**REQUIRED WORK:**
Somewhere below is a line with "states at Fermi level: 0.60 per eV per atom" and, later, a line with "states at Fermi level: 0.20 per eV per atom"; repeat those two lines and all the lines between them, exactly as they are.

**TASK DATA:**
►

First-principles data

KRh2Sb2 (I4/mmm, tetragonal)
functional: r²SCAN+rVV10
density: 6.60 g/cm³
energy above competing phases: -19 meV/atom
cohesive energy: 4.16 eV/atom
states at Fermi level: 0.34 per eV per atom

SrSm2S2F4 (P-4m2)
functional: r²SCAN
density: 5.58 g/cm³

Pd2TiAl (P63/mmc, hexagonal)
functional: r²SCAN
density: 7.57 g/cm³
cohesive energy: 4.81 eV/atom
states at Fermi level: 0.74 per eV per atom

ZnBeS2 (I-42d)
functional: r²SCAN+rVV10
density: 3.45 g/cm³
energy above competing phases: 11 meV/atom
cohesive energy: 4.03 eV/atom

ThNi (Pnma, orthorhombic)
functional: r²SCAN+rVV10
density: 11.46 g/cm³
energy above competing phases: 5 meV/atom
cohesive energy: 6.05 eV/atom
states at Fermi level: 0.77 per eV per atom

ZnBeAlF7 (P21/m, monoclinic)
functional: r²SCAN
density: 3.42 g/cm³
cohesive energy: 4.84 eV/atom

Rb2MgSiTe4 (I-42m)
functional: r²SCAN
density: 4.29 g/cm³
energy above competing phases: -6 meV/atom
cohesive energy: 3.01 eV/atom

ordered LaBr1.5Cl1.5 (P-6, hexagonal)
functional: r²SCAN+D3
density: 4.54 g/cm³
energy above competing phases: -2 meV/atom

LiSi5BO12 (C2221, orthorhombic)
functional: r²SCAN
density: 1.58 g/cm³
energy above competing phases: 70 meV/atom
cohesive energy: 6.29 eV/atom

Y3Rh2ZnSn3 (P-62m, hexagonal)
functional: r²SCAN
density: 7.67 g/cm³
energy above competing phases: 69 meV/atom
cohesive energy: 4.61 eV/atom
states at Fermi level: 0.37 per eV per atom

HfCoGa5 (P4/mmm, tetragonal)
functional: PBE
density: 8.57 g/cm³
energy above competing phases: -2 meV/atom
cohesive energy: 3.85 eV/atom
states at Fermi level: 0.36 per eV per atom

LaNiIn2 (Cmcm, orthorhombic)
functional: r²SCAN
density: 7.80 g/cm³
energy above competing phases: 16 meV/atom
cohesive energy: 3.86 eV/atom
states at Fermi level: 0.60 per eV per atom

GaAl3O6 (R3)
functional: r²SCAN
density: 4.67 g/cm³
energy above competing phases: 10 meV/atom
cohesive energy: 6.05 eV/atom

Mg2AlTaO6 (R3, rhombohedral)
functional: r²SCAN
density: 5.74 g/cm³
energy above competing phases: 34 meV/atom
cohesive energy: 6.33 eV/atom

Au3Zn3Ga4 (Im-3m)
functional: r²SCAN+rVV10
density: 10.06 g/cm³
energy above competing phases: 37 meV/atom
cohesive energy: 3.02 eV/atom
states at Fermi level: 0.20 per eV per atom

BaBe4Si3 (P4/mmm, tetragonal)
functional: r²SCAN
density: 3.20 g/cm³
energy above competing phases: 233 meV/atom
cohesive energy: 3.84 eV/atom
states at Fermi level: 0.33 per eV per atom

◄

**RESPONSE TO THIS TASK:**
states at Fermi level: 0.60 per eV per atom

GaAl3O6 (R3)
functional: r²SCAN
density: 4.67 g/cm³
energy above competing phases: 10 meV/atom
cohesive energy: 6.05 eV/atom

Mg2AlTaO6 (R3, rhombohedral)
functional: r²SCAN
density: 5.74 g/cm³
energy above competing phases: 34 meV/atom
cohesive energy: 6.33 eV/atom

Au3Zn3Ga4 (Im-3m)
functional: r²SCAN+rVV10
density: 10.06 g/cm³
energy above competing phases: 37 meV/atom
cohesive energy: 3.02 eV/atom
states at Fermi level: 0.20 per eV per atom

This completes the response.